Task item: What is the number of lines in the records that contain "case"? Give only that number.

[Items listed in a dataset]
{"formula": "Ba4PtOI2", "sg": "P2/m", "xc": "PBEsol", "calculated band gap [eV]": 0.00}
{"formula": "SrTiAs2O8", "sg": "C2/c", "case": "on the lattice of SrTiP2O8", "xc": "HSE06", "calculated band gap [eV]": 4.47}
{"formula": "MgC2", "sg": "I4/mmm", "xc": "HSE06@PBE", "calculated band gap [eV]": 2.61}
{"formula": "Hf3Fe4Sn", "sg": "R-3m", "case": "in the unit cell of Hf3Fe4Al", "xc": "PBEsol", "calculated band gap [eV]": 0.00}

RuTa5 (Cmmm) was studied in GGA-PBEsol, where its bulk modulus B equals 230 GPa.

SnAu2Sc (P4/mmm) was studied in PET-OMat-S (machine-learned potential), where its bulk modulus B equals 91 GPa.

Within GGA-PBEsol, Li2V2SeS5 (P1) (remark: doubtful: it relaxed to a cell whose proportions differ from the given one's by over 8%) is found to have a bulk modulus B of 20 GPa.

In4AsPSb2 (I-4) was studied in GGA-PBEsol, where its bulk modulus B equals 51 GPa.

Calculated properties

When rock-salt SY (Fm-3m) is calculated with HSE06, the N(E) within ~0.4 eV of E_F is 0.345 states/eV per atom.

Exercise output: 2